Repeat exactly the lines below that lie between the line with "876 cm-1 \\" and the line with "Ni2AlSi3 & Pn-3m", counting both of those lines as part of the answer.

[Opening AVAILABLE DATA section]

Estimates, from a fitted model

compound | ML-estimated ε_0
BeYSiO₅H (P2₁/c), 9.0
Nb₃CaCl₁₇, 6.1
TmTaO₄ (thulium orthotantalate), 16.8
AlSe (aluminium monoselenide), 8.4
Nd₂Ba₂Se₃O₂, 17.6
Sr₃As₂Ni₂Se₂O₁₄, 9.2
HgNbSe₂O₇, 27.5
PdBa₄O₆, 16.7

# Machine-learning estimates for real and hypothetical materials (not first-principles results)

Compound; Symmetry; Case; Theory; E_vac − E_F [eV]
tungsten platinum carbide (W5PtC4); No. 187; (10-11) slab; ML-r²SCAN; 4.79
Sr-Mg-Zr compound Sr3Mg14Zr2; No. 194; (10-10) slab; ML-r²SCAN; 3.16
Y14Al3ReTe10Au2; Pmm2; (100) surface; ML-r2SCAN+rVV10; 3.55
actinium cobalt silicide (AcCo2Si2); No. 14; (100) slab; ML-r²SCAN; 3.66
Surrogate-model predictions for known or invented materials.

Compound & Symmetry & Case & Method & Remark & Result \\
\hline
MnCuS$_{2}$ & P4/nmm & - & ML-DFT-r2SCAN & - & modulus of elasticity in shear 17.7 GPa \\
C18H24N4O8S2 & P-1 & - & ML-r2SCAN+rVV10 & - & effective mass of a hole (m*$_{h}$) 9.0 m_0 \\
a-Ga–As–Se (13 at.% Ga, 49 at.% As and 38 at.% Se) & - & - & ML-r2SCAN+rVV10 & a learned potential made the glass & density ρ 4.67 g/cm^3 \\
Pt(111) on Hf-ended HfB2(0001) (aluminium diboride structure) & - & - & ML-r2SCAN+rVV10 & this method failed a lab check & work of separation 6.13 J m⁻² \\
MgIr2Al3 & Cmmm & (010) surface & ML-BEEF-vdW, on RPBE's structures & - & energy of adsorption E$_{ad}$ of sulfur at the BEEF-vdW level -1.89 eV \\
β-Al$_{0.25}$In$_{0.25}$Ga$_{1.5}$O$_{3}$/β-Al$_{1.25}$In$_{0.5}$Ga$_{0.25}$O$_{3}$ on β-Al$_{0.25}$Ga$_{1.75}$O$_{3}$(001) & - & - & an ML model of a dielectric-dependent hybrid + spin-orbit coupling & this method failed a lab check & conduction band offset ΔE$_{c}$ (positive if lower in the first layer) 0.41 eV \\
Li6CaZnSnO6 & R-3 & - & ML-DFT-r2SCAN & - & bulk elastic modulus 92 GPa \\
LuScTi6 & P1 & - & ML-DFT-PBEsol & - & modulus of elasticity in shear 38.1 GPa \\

[Closing AVAILABLE DATA section]
[Opening AVAILABLE DATA section]

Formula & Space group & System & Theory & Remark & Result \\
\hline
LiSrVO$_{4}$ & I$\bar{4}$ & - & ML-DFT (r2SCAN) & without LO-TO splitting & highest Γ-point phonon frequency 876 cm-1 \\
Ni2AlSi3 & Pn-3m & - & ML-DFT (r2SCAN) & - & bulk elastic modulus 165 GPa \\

[Closing AVAILABLE DATA section]

→ RESPONSE TO THIS EXERCISE:
LiSrVO$_{4}$ & I$\bar{4}$ & - & ML-DFT (r2SCAN) & without LO-TO splitting & highest Γ-point phonon frequency 876 cm-1 \\
Ni2AlSi3 & Pn-3m & - & ML-DFT (r2SCAN) & - & bulk elastic modulus 165 GPa \\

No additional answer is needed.